> _Requirement_
Copy out exactly the line that contains "1.680 km/s |" and all lines following it to the end of the data.

> _Input data_
Calculated properties

| Crystal | Symmetry | Functional | Result |
|---|---|---|---|
| monoclinic GeSSe2Sn2 | Cm | PBEsol | shear modulus (Hill average) 26.66 GPa; Young's modulus (Hill average) 66.76 GPa; highest zone-centre vibration of the computed cell 218.1 cm⁻¹; energy of mixing from Sn2GeSe3 and Sn2GeS3 in the P3m1 structure 4.482 meV/atom; Poisson's ratio (Hill average) 0.252; longitudinal speed of sound in a polycrystal 3.738 km/s |
| triclinic AlPS2Te2 | P1 | PET-OMAD-S (machine-learned potential) | shear modulus (Hill average) 10.78 GPa; Young's modulus (Hill average) 27.30 GPa; highest zone-centre vibration of the computed cell 487.6 cm⁻¹; Poisson's ratio (Hill average) 0.266; longitudinal speed of sound in a polycrystal 2.977 km/s; transverse speed of sound in a polycrystal 1.680 km/s |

First-principles data

[DFT-HSE06] N vacancy near the interface of SiO2 on Si3N4, a-Si3N4 side, 5.8 Å from interface 1, site with 3 Si nearest neighbors (remark: one site in one model; shallow levels aren't counted; includes a wider rearrangement of the stack; probably a metastable form): equilibrium charge state for EF = E_VBM of a-Si3N4 = 3 e, charge state of lowest formation energy at the conduction band minimum of amorphous Si3N4 = -3 e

> _Response_
| triclinic AlPS2Te2 | P1 | PET-OMAD-S (machine-learned potential) | shear modulus (Hill average) 10.78 GPa; Young's modulus (Hill average) 27.30 GPa; highest zone-centre vibration of the computed cell 487.6 cm⁻¹; Poisson's ratio (Hill average) 0.266; longitudinal speed of sound in a polycrystal 2.977 km/s; transverse speed of sound in a polycrystal 1.680 km/s |

First-principles data

[DFT-HSE06] N vacancy near the interface of SiO2 on Si3N4, a-Si3N4 side, 5.8 Å from interface 1, site with 3 Si nearest neighbors (remark: one site in one model; shallow levels aren't counted; includes a wider rearrangement of the stack; probably a metastable form): equilibrium charge state for EF = E_VBM of a-Si3N4 = 3 e, charge state of lowest formation energy at the conduction band minimum of amorphous Si3N4 = -3 e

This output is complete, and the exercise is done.